== WHAT YOU SHOULD DO ==
Using the data below, output the first line and every line after it up to and including the line containing "absorption: 5.2 %", exactly as written and with nothing added.

----------------

cubic hafnium vanadate (No. 205), substitutional Si on the vanadium site, growth conditions most conducive to defect formation by ML-r2SCAN with HSE06 band edges (remark: further charges may be stable) => formation energy with Fermi level in mid gap 1.14 eV
HfSi2 on GaN(10-10) by ML-r2SCAN with HSE06 band edges (remark: this method failed a lab check) => electron barrier 0.61 eV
Estimates from a network trained on simulations for possibly hypothetical materials

## Mg2Mo3WSe14 in P-1
ML-r2SCAN shifted to the HSE06 gap results
theoretical maximum power conversion efficiency of a 0.5 μm thick solar cell from direct absorption: 25.5 %

## monoclinic Cr2MoF5 in No. 15
ML-r2SCAN+U shifted to the HSE06 gap results
theoretical maximum power conversion efficiency of a 0.5 μm thick solar cell from direct absorption: 5.2 %

## orthorhombic Li6Ca4Ta2GaN9 in No. 58
ML-r2SCAN shifted to the HSE06 gap results
theoretical maximum power conversion efficiency of a 0.5 μm thick solar cell from direct absorption: 0.3 %

## monoclinic V(BF4)F in No. 15
ML-r2SCAN+U shifted to the HSE06 gap results
theoretical maximum power conversion efficiency of a 0.5 μm thick solar cell from direct absorption: 0.0 %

# Approximate values from a learned model for materials that may not exist (not calculations)

TiB contact to GaN(000-1)
functional: ML-r2SCAN meta-GGA
interfacial energy: -0.08 J/m^2

Ni3Sn4 contact to N-terminated diamond(111)
functional: ML-r2SCAN meta-GGA
interfacial energy: 4.39 J/m^2

NiZn contact to SiGe(001)
functional: ML-r2SCAN meta-GGA
interfacial energy: 0.52 J/m^2

Tm contact to c-BN(001)
functional: ML-r2SCAN meta-GGA
interfacial energy: 0.64 J/m^2

YRh2 contact to GaN(0001)
functional: ML-r2SCAN meta-GGA
interfacial energy: 0.97 J/m^2

ScNiGa2 on ZnO(000-1)
functional: ML-r2SCAN meta-GGA
interfacial energy: -3.28 J/m^2

Zr2Rh contact to N-terminated diamond(001)
functional: ML-r2SCAN meta-GGA
interfacial energy: 1.27 J/m^2

YCu2 on β-Ga2O3(001)
functional: ML-r2SCAN meta-GGA
interfacial energy: -3.19 J/m^2

Hf3Si2 contact to GaN(000-1)
functional: ML-r2SCAN meta-GGA
interfacial energy: 0.03 J/m^2

Ta contact to AlGaN2(0001)
functional: ML-r2SCAN meta-GGA
interfacial energy: -0.40 J/m^2

ZrCr2 contact to InP(110)
functional: ML-r2SCAN meta-GGA
interfacial energy: -0.45 J/m^2

Nb3Te contact to β-Ga2O3(100)
functional: ML-r2SCAN meta-GGA
interfacial energy: -0.72 J/m^2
Estimates, from a fitted model

Nominal ML-estimated longitudinal sound velocity of Na0.968Ca0.03Al0.97Mg0.032Si2O6: 9 km s⁻¹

* Ta(Cl) alloy at 400 K: ML-r2SCAN meta-GGA ΔG_seg (bulk → GB) -1.91 eV
* Sn (R3̄m, rhombohedral), dilute-limit Cu incorporation: ML-r2SCAN+rVV10 impurity solution energy relative to its pure element 1.22 eV
* Au₃LiO₄(110) slab (Pm3̄n, cubic): ML-r2SCAN meta-GGA work function 5.66 eV
* Hg₀.₀₆₂₅Cd₀.₈₁₂₅Mg₀.₁₂₅S₀.₁₂₅Se₀.₈₇₅/InAlP (In content 87.5%) interface on a (001) GaSb substrate: ML-HSE06 with spin–orbit coupling (remark: this method failed a lab check) CBO (In₀.₈₇₅Al₀.₁₂₅P − Hg₀.₀₆₂₅Cd₀.₈₁₂₅Mg₀.₁₂₅S₀.₁₂₅Se₀.₈₇₅) 0.28 eV
* SrHf₀.₅Ti₀.₅O₃/LaAl₀.₅Y₀.₅O₃ interface on a (001) Ba₀.₅Ca₀.₅TiO₃ substrate: an ML model of a dielectric-dependent hybrid with spin–orbit coupling (remark: this method failed a lab check) VBO (SrHf₀.₅Ti₀.₅O₃ − LaAl₀.₅Y₀.₅O₃) -0.10 eV
* Cu2RhP (I-4), (100) surface: ML-r2SCAN meta-GGA work function 4.80 eV
* B₃CaHO₆ (Pna2₁, orthorhombic): ML-r2SCAN meta-GGA (remark: without LO-TO splitting) highest phonon wavenumber at q = 0 (without LO–TO splitting) 3569 cm⁻¹
* KTeTl (P4/nmm, tetragonal): ML-r2SCAN meta-GGA optical dielectric constant calculated with r2SCAN 6.88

Formula	Space group	System	Functional	Remark	Result
CaGeN2(001) (I-42d) covered by NbN(10-10) (P-6m2)	-	-	ML-r²SCAN+rVV10 with HSE06 band edges	this method failed a lab check	n-type Schottky barrier height 2.52 eV
Li2Hf3Bi3Ir	F-43m, #216	-	ML-r2SCAN	-	ΔHf -0.44 eV atom⁻¹
La3LuO6	R-3, #148	Lu monovacancy	ML-r²SCAN with HSE06 band edges	further charges may be stable	donor level (+/0) above Ev 1.00 eV
Y2ZnIn3	P3m1, #156	-	ML-r2SCAN	-	bulk elastic modulus 66 GPa
In16Se56S11Te17 glass	-	-	ML-r²SCAN+rVV10	a learned potential made the glass	mass density ρm 4.91 g/cc
SrCaSi	Pnma, #62	-	ML-r2SCAN	-	optical dielectric constant calculated with r2SCAN 12.4
TlVW2Se6	P-62m, #189	temperature: 300	ML-r²SCAN+rVV10	-	mean κ_lat at 300 K with no phonon–isotope scattering (r2SCAN phonon BTE) 4.8 W/mK
Be2V(PO4)2	P-3c1, #165	-	ML-r²SCAN+U	-	predicted energy band gap 3.48 eV
Ta5Au	Cmmm, #65	-	ML-r2SCAN	-	predicted energy band gap 0.00 eV
Y3V2Ga7(11-20)	R-3m, #166	-	ML-r2SCAN	-	E_surf 1.38 J/m^2
PdTe2–ML GaS interface	-	-	ML-r²SCAN+rVV10 with HSE06 band edges	this method failed a lab check	n-type Schottky barrier height 1.12 eV
Fe5GaGe2	I4/mmm	-	ML-r2SCAN	-	unscreened plasma frequency 4.00 eV
amorphous As57Al32Y11 oxynitride with 14% N	-	-	ML-r2SCAN	a learned potential made the glass	E_form -2.28 eV atom⁻¹
InBiSb2SeO3	P1, #1	-	ML-r²SCAN+rVV10	-	mean κ_lat at 300 K with no phonon–isotope scattering (r2SCAN phonon BTE) 1.42 W/mK
C12H14O2	P-1, #2	-	ML-r2SCAN	without LO-TO splitting	highest-frequency Γ mode without LO–TO splitting 3213 cm-1
34.1Y2O3-48.5TiO2-17.4Ta2O5 glass (mol%)	-	-	ML-r2SCAN	a learned potential made the glass	E_form -3.21 eV atom⁻¹
C12H11HgI2N3O2	P-1, #2	-	ML-r²SCAN+rVV10	-	electron band mass 4.4 m_e
Sr4AlPO8	Cmmm, #65	-	ML-HSE06	-	optical permittivity ε_opt 3.37
MnFeSi	Pnma, #62	neutral Fe monovacancy, Fe-rich	ML-r2SCAN	-	E_form 1.64 eV
Zr2V3Rh	R-3m, #166	Rh and V on each other's sites, charge: 0	ML-r2SCAN	-	formation energy of a close antisite pair 0.69 eV
Co2Si/In2AsP(110) metal-semiconductor junction	-	-	ML-r²SCAN with HSE06 band edges	this method failed a lab check	n-type Schottky barrier height -0.19 eV
BaSrMnSe3(100)	Pnma, #62	-	ML-r2SCAN	-	valence band maximum below the vacuum level 4.50 eV
K2CaH3F	Immm, #71	-	ML-r2SCAN	-	shear elastic modulus 15.1 GPa
MgSc2SiC	P42/mmc, #131	-	ML-r2SCAN	-	electrical resistivity at 300 K 39.4 μΩ cm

----------------

== ANSWER TO THIS EXERCISE ==
cubic hafnium vanadate (No. 205), substitutional Si on the vanadium site, growth conditions most conducive to defect formation by ML-r2SCAN with HSE06 band edges (remark: further charges may be stable) => formation energy with Fermi level in mid gap 1.14 eV
HfSi2 on GaN(10-10) by ML-r2SCAN with HSE06 band edges (remark: this method failed a lab check) => electron barrier 0.61 eV
Estimates from a network trained on simulations for possibly hypothetical materials

## Mg2Mo3WSe14 in P-1
ML-r2SCAN shifted to the HSE06 gap results
theoretical maximum power conversion efficiency of a 0.5 μm thick solar cell from direct absorption: 25.5 %

## monoclinic Cr2MoF5 in No. 15
ML-r2SCAN+U shifted to the HSE06 gap results
theoretical maximum power conversion efficiency of a 0.5 μm thick solar cell from direct absorption: 5.2 %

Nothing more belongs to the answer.